## TASK STATEMENT
Where a line of the entries holds the string "along", copy that line.

## GIVEN DATA

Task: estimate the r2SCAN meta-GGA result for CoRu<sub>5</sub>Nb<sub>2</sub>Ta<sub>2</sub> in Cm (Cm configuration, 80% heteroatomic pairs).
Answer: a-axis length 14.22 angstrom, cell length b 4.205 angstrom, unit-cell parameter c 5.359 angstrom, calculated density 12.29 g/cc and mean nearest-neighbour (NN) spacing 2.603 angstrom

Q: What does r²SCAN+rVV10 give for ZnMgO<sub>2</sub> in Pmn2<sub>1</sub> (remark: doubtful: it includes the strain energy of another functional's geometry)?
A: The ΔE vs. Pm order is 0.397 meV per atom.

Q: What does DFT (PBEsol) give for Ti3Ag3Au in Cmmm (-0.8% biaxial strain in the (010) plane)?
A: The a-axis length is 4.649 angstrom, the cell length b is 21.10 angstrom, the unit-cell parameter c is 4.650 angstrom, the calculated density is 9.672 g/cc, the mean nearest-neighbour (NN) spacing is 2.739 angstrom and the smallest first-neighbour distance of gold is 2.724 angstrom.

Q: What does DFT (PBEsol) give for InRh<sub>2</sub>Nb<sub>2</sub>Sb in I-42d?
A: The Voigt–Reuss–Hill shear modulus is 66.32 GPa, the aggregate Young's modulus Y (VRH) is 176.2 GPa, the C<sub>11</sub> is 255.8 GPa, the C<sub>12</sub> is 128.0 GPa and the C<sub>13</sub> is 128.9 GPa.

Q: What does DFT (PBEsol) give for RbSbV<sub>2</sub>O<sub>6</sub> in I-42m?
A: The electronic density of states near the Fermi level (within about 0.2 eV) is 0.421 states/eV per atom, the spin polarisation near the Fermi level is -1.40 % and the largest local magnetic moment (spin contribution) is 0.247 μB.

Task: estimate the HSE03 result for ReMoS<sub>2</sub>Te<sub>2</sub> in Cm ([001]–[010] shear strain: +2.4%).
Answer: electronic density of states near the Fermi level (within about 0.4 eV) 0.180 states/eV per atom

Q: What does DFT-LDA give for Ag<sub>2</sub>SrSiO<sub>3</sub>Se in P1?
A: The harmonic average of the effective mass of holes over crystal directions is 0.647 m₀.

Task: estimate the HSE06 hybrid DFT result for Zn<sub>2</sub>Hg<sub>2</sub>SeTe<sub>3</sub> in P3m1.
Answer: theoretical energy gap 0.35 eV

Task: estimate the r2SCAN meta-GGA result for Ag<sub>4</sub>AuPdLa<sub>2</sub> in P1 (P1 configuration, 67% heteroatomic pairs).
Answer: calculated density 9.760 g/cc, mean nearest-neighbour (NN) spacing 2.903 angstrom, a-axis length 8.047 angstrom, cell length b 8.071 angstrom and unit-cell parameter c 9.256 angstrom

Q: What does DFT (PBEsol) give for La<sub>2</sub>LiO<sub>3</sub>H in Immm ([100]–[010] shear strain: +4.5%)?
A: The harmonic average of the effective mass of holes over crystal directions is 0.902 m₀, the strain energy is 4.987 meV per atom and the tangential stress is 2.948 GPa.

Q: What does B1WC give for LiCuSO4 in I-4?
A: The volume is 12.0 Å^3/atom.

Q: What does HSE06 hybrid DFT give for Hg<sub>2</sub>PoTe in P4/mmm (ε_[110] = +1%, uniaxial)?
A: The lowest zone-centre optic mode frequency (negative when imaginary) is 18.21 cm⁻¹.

--

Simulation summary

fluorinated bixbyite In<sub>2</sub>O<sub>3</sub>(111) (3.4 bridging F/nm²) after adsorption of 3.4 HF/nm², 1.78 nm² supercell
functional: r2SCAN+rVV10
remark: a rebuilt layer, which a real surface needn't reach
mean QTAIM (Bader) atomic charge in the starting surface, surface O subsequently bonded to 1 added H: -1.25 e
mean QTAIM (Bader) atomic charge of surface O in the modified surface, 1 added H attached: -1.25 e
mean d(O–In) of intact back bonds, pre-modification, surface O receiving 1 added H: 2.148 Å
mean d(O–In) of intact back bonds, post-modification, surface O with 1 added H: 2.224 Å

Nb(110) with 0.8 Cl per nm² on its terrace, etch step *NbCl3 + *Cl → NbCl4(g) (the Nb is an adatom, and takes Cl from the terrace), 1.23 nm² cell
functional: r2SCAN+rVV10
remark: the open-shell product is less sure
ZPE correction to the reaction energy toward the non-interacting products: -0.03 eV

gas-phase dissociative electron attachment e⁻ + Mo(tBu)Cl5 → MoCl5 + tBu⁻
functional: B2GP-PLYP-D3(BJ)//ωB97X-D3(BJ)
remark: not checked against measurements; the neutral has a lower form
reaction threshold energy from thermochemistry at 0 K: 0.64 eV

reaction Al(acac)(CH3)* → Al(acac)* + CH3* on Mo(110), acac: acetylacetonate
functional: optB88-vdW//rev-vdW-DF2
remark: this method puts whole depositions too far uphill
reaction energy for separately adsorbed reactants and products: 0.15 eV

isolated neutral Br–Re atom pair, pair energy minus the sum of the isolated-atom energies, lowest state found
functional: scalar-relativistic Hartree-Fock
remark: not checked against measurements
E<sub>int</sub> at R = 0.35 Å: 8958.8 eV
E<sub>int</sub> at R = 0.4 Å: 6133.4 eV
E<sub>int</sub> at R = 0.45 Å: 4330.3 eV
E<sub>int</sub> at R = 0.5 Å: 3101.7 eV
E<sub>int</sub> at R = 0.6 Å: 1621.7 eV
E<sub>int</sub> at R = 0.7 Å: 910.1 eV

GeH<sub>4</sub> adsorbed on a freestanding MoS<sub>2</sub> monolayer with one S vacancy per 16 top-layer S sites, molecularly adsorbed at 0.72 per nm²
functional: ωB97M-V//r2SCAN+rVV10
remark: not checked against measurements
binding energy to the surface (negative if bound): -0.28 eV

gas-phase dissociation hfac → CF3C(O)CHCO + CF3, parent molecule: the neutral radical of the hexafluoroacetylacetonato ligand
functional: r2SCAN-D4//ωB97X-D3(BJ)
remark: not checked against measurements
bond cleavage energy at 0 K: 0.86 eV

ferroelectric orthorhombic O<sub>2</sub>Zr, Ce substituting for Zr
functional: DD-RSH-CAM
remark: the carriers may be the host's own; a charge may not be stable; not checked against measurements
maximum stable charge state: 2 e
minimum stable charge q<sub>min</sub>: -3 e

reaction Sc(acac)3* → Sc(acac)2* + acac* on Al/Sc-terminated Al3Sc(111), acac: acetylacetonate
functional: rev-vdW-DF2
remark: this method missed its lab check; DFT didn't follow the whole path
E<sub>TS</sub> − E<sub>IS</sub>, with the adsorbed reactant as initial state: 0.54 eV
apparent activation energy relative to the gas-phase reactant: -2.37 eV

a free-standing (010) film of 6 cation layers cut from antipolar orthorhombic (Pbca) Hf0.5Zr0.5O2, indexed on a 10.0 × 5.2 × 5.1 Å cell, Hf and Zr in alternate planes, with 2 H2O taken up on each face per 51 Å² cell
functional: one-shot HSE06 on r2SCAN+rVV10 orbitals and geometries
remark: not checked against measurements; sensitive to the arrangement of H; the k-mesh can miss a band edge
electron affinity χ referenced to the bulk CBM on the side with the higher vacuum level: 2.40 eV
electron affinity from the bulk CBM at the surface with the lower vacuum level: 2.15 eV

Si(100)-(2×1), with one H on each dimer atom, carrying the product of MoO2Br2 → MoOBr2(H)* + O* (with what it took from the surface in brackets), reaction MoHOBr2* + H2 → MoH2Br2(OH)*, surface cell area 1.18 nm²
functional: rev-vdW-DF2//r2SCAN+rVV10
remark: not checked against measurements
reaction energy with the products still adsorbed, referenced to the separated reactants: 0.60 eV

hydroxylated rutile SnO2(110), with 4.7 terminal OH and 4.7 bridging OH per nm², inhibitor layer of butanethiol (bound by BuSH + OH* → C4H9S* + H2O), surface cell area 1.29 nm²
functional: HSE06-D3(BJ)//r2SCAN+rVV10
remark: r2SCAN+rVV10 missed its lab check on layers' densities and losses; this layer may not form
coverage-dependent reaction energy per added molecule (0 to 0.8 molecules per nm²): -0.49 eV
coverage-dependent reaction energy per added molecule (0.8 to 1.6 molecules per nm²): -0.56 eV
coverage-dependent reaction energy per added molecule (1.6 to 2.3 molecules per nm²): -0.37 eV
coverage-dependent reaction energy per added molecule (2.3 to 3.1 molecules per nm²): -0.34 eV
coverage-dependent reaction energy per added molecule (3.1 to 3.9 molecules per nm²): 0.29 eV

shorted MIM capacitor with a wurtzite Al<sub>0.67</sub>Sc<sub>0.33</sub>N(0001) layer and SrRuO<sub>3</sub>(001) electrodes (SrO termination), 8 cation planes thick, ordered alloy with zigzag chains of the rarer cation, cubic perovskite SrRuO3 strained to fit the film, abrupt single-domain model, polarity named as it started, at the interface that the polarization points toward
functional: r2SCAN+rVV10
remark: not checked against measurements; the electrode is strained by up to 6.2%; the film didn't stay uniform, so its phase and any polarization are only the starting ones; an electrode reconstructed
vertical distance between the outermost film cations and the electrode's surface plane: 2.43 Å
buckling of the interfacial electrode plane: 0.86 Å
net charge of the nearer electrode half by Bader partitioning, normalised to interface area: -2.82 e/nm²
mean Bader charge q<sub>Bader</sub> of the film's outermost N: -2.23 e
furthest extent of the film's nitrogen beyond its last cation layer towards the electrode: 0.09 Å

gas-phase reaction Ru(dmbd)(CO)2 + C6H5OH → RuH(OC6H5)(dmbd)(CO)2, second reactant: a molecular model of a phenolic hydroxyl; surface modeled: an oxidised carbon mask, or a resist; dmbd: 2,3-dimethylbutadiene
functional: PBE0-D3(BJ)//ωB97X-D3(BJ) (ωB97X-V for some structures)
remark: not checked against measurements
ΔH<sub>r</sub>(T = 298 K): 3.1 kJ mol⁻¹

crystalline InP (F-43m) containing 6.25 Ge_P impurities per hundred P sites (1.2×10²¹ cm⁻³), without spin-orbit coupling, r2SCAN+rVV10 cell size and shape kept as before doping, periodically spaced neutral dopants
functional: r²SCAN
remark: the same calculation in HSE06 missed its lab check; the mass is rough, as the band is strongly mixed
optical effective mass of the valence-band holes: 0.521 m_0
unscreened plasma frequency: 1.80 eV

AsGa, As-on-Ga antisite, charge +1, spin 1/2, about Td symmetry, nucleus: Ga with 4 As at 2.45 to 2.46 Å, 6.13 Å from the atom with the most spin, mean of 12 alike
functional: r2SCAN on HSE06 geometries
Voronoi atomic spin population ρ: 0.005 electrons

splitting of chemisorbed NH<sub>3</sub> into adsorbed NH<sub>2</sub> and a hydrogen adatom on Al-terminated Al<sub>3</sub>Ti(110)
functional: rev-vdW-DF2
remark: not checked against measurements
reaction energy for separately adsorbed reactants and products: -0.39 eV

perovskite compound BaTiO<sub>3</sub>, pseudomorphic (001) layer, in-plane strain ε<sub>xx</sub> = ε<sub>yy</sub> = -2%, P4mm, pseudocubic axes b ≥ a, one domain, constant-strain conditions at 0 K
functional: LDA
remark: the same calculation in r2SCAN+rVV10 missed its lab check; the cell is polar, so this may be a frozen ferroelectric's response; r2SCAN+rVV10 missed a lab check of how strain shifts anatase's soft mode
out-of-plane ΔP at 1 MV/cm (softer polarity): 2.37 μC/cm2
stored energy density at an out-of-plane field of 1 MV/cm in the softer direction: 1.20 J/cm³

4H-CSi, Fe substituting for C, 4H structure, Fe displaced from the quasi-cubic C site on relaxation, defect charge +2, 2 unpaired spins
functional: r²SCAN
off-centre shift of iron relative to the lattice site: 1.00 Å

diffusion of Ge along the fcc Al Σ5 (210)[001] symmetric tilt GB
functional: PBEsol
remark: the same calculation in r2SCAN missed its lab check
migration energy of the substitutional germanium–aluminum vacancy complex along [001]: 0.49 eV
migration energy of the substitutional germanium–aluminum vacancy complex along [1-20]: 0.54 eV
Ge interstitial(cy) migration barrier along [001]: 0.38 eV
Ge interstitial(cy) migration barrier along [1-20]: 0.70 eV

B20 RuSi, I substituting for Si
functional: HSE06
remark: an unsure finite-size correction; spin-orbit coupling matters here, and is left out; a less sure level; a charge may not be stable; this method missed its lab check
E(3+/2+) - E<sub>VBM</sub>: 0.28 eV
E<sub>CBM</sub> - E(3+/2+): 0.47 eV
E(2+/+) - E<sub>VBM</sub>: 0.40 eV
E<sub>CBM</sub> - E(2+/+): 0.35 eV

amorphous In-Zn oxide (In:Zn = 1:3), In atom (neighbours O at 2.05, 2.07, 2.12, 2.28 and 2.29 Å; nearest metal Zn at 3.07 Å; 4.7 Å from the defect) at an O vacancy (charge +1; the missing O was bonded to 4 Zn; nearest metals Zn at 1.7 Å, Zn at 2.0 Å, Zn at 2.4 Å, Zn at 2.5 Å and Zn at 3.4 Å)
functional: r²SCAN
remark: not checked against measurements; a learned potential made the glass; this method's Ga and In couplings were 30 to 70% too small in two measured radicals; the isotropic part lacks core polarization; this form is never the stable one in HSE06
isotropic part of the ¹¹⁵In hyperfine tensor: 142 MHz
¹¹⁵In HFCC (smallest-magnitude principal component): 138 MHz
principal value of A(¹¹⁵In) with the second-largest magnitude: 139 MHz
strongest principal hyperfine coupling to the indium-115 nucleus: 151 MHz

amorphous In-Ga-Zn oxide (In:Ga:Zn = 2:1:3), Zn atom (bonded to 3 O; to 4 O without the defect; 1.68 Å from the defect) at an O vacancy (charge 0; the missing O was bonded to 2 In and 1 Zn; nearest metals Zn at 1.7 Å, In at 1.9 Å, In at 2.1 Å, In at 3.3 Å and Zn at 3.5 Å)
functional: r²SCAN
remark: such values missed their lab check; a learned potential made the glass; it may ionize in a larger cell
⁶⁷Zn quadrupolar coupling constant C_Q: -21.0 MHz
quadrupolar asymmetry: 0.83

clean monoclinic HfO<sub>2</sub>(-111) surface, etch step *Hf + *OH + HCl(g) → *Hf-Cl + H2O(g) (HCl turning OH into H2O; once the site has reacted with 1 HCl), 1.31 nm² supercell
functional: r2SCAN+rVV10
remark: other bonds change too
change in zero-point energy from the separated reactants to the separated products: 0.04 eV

## ANSWER SECTION
diffusion of Ge along the fcc Al Σ5 (210)[001] symmetric tilt GB
migration energy of the substitutional germanium–aluminum vacancy complex along [001]: 0.49 eV
migration energy of the substitutional germanium–aluminum vacancy complex along [1-20]: 0.54 eV
Ge interstitial(cy) migration barrier along [001]: 0.38 eV
Ge interstitial(cy) migration barrier along [1-20]: 0.70 eV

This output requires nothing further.